| Problem |
Your answer should be an exact copy of the lines from the start of the entries to the line containing "Answer: solution energy", both included.

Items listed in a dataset
Q: What does an ML model of the study of adsorption in HSE06+D4 (starting from r²SCAN+rVV10's structures) give for the (311) surface of Fe2PtGe in Fm-3m?
A: The E<sub>ads</sub> of CO (HSE06+D4) is -1.53 eV.

Q: What does ML-r²SCAN give for PtPb/a-Al<sub>2</sub>O<sub>3</sub> (remark: a learned potential made the glass)?
A: The W<sub>sep</sub> (unrelaxed) is 0.27 J/m2.

Task: estimate the ML-r²SCAN result for amorphous B70Si15Ni15 oxide (remark: a learned potential made the glass).
Answer: ε(0) 4.15

Q: What does ML-r²SCAN give for monoclinic FrLi<sub>3</sub>S<sub>2</sub> in C2/m, no. 12?
A: The CBM effective mass is 0.40 m0.

Q: What does ML-r²SCAN give for orthorhombic VZn<sub>2</sub>Pd<sub>9</sub>Au<sub>2</sub>O<sub>5</sub> in Cmmm, no. 65?
A: The predicted band gap is 0.00 eV.

Task: estimate the ML-r²SCAN result for a dilute V impurity in fcc cobalt.
Answer: solution energy relative to the elemental solute -0.39 eV

Task: estimate the ML-r²SCAN result for tetragonal BaNiIn<sub>6</sub> in P4/mmm, no. 123.
Answer: rigidity modulus 27.9 GPa

Task: estimate the ML-r²SCAN result for a (103)-oriented tetragonal LaYTiO<sub>5</sub> surface in P4/mmm, no. 123.
Answer: IP 5.93 eV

| formula | space group | system | method | remark | result |
|---|---|---|---|---|---|
| ZrO2-doped HfO2 glass (13 mol% ZrO2) | - | - | ML-r²SCAN+rVV10 | a learned potential made the glass | Young's modulus 151 GPa |
| orthorhombic Y6Rh2Sn | Immm, No. 71 | Y and Rh on each other's sites, charge: 0 | ML-r²SCAN | - | energy to exchange two nearby atoms 2.83 eV |
| orthorhombic PbNb2Mo4S12 | Pnnm, No. 58 | - | ML-r²SCAN+rVV10 | - | formation energy -1.05 eV per atom |
| monolayer SnSe on AuAl2(111) | - | - | ML-r²SCAN+rVV10 with HSE06 band edges | this method failed a lab check | electron barrier 0.67 eV |
| trigonal ScTe3PtI7Cl6 | P3m1, No. 156 | neutral vacancy on the Sc sublattice, Sc-rich | ML-r²SCAN+rVV10 | - | formation energy 8.32 eV |
| tetragonal AlNb8B7O32(100) surface | I-42m, No. 121 | - | ML-r²SCAN | - | ionization potential 7.75 eV |
| GaP (110)/BaMg2Bi2 (10-11) junction | - | - | ML-r²SCAN+rVV10 with HSE06 band edges | - | valence offset (film less substrate) -1.24 eV |
| La0.85Ti0.11Si0.04O0.6N0.65 glass | - | - | ML-r²SCAN+rVV10 | a learned potential made the glass | formation energy -2.47 eV/atom |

# Estimates from a network trained on simulations for known or invented materials (not calculations)

ML-DFT (r2SCAN) run on Ag₂GaIn₂Mg₁₀Sn₂ in P4₂/mmc finished: Poisson ratio = 0.284
ML-DFT (r2SCAN) run on Fe₃La₂P₄Pt in P-4m2 finished: Poisson ratio = 0.273
ML-DFT (r2SCAN) run on Nb2Ru5ZnB2 in P4/mbm finished: Poisson ratio = 0.289
ML-DFT (r2SCAN) run on BaMg₂Pd in Cmcm finished: Poisson ratio = 0.279
ML-DFT (r2SCAN) run on O6Ru5Co in Immm finished: Poisson ratio = 0.328
ML-r2SCAN+U run on FeO₄Ti₂ in Imma finished: Poisson ratio = 0.347
ML-DFT (r2SCAN) run on Au₂O₂Ti₂V₃ in Pm finished: Poisson ratio = 0.293
ML-DFT (r2SCAN) run on Ga₁₇La₆Sc₃Ti₁₅Zn₁₄ in Pm finished: Poisson ratio = 0.249
ML-r2SCAN+U run on Sb2GeMnO6 in C2/c finished: Poisson ratio = 0.280
ML-DFT (r2SCAN) run on FOS₂ in P2₁/m finished: Poisson ratio = 0.262
ML-DFT (r2SCAN) run on Mg3Nb12Zn2Cu15 in R3m finished: Poisson ratio = 0.338
ML-DFT (r2SCAN) run on As₂O₈SrTe in C2/m finished: Poisson ratio = 0.272
ML-DFT (r2SCAN) run on HfPt₇ in Fm-3m finished: Poisson ratio = 0.371
ML-DFT (r2SCAN) run on RbBiTa2O7 in Pmc21 finished: Poisson ratio = 0.220
ML-DFT (r2SCAN) run on DyNi3Ga9 in R32 finished: Poisson ratio = 0.246
ML-DFT (r2SCAN) run on tetragonal C₂Yb finished: Poisson ratio = 0.277
ML-DFT (r2SCAN) run on AlGa₇Mg₁₄Nd in P4/mmm finished: Poisson ratio = 0.260
ML-DFT (r2SCAN) run on In₂Ir₉Y in P4/mmm finished: Poisson ratio = 0.326
ML-DFT (r2SCAN) run on Ca₂Ir₃Zn₉ in Cmcm finished: Poisson ratio = 0.328
ML-DFT (r2SCAN) run on CHf₂MgRh in P4/mmm finished: Poisson ratio = 0.272
ML-DFT (r2SCAN) run on C₃F₆N₃Th₂Y₇ in Cm finished: Poisson ratio = 0.263
ML-DFT (r2SCAN) run on CoFeMnS in F-43m finished: Poisson ratio = 0.317
ML-DFT (r2SCAN) run on AgCu2AlS4 in I-42m finished: Poisson ratio = 0.404
ML-DFT (r2SCAN) run on NbVW in P3m1 finished: Poisson ratio = 0.374
ML-DFT (r2SCAN) run on AgAlGa₂ in R3m finished: Poisson ratio = 0.381
ML-DFT (r2SCAN) run on Zr2CoRhSb2 in Pm finished: Poisson ratio = 0.281
ML-DFT (r2SCAN) run on FeMg₈Y₂ in P4/mmm finished: Poisson ratio = 0.250
ML-DFT (r2SCAN) run on As₂K₃NdO₈ in P2₁/m finished: Poisson ratio = 0.279
ML-DFT (r2SCAN) run on Ca₂Ga₆MgNi in P-3m1 finished: Poisson ratio = 0.288
ML-r2SCAN+rVV10 run on Ca2Rh in C2/m finished: Poisson ratio = 0.289
ML-DFT (r2SCAN) run on Ba7InGa14Ag12Au4 in Cmcm finished: Poisson ratio = 0.334
ML-DFT (r2SCAN) run on infinite-layer BaCuO₂ finished: Poisson ratio = 0.267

ML-r²SCAN+rVV10 predicts that Ti₈C₅ (0001) grown on ilmenite-type CaSnO₃ (0001) (remark: this method failed a lab check) has an ideal work of separation (W_sep) of 2.58 J/m2.

ML-r²SCAN+D3 predicts that a-Ge₁₁La₂₉Se₈Si₁₅Te₃₇ (remark: a learned potential made the glass) has an energy of formation (E_form) of -0.97 eV per atom.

# Machine-learning estimates for possibly hypothetical materials (not simulated directly)

Calculations on the Si(110)/V3Pt interface with ML-DFT-r2SCAN yield an interface energy of 0.44 J/m².

Calculations on ScCuBaTeSe2 [Cmcm, orthorhombic] with ML-r2SCAN+rVV10 yield a mean electron mass of 0.75 electron masses.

compound; symmetry; theory; heat of formation [eV atom⁻¹]
Rh₂AuAs₄; Fd3̄m, No. 227; ML-r2SCAN+rVV10; -0.28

| Answer for the task |
Q: What does an ML model of the study of adsorption in HSE06+D4 (starting from r²SCAN+rVV10's structures) give for the (311) surface of Fe2PtGe in Fm-3m?
A: The E<sub>ads</sub> of CO (HSE06+D4) is -1.53 eV.

Q: What does ML-r²SCAN give for PtPb/a-Al<sub>2</sub>O<sub>3</sub> (remark: a learned potential made the glass)?
A: The W<sub>sep</sub> (unrelaxed) is 0.27 J/m2.

Task: estimate the ML-r²SCAN result for amorphous B70Si15Ni15 oxide (remark: a learned potential made the glass).
Answer: ε(0) 4.15

Q: What does ML-r²SCAN give for monoclinic FrLi<sub>3</sub>S<sub>2</sub> in C2/m, no. 12?
A: The CBM effective mass is 0.40 m0.

Q: What does ML-r²SCAN give for orthorhombic VZn<sub>2</sub>Pd<sub>9</sub>Au<sub>2</sub>O<sub>5</sub> in Cmmm, no. 65?
A: The predicted band gap is 0.00 eV.

Task: estimate the ML-r²SCAN result for a dilute V impurity in fcc cobalt.
Answer: solution energy relative to the elemental solute -0.39 eV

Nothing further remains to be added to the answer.